▶ Action item
All that is wanted is a word-for-word copy of the line with "Pt₂Nb(010) (space group" and every line after it in the data below.

▶ Given entries
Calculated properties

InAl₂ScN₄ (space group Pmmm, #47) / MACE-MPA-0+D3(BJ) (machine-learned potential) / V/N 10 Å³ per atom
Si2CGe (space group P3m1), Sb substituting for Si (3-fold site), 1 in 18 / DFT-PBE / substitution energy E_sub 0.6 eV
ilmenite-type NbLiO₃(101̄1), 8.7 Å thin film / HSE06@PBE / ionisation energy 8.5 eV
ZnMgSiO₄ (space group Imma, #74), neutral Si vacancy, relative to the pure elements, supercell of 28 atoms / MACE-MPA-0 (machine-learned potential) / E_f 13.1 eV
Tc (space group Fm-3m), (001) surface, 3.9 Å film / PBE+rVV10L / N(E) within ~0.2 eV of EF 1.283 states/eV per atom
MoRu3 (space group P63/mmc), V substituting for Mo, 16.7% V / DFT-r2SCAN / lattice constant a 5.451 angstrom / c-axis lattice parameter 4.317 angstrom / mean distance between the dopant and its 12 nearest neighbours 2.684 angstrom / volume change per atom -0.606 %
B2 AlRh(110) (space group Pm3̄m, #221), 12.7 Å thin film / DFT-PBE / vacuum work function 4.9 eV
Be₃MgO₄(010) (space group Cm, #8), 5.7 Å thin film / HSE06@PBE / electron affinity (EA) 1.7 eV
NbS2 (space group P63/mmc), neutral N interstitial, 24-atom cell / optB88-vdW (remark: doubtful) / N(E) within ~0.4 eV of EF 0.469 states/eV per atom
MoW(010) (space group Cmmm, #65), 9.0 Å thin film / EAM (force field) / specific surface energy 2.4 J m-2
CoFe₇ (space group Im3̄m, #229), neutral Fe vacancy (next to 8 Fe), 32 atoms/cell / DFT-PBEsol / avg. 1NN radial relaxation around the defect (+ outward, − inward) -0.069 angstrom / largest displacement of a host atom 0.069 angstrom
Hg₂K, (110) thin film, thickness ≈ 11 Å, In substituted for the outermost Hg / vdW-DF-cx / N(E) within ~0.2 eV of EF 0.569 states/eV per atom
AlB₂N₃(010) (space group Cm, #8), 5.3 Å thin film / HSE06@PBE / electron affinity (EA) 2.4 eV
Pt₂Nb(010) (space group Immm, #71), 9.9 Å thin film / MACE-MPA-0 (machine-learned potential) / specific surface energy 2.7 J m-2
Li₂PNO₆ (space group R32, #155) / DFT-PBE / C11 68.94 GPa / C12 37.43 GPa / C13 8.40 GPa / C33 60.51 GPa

▶ Finished exercise
Pt₂Nb(010) (space group Immm, #71), 9.9 Å thin film / MACE-MPA-0 (machine-learned potential) / specific surface energy 2.7 J m-2
Li₂PNO₆ (space group R32, #155) / DFT-PBE / C11 68.94 GPa / C12 37.43 GPa / C13 8.40 GPa / C33 60.51 GPa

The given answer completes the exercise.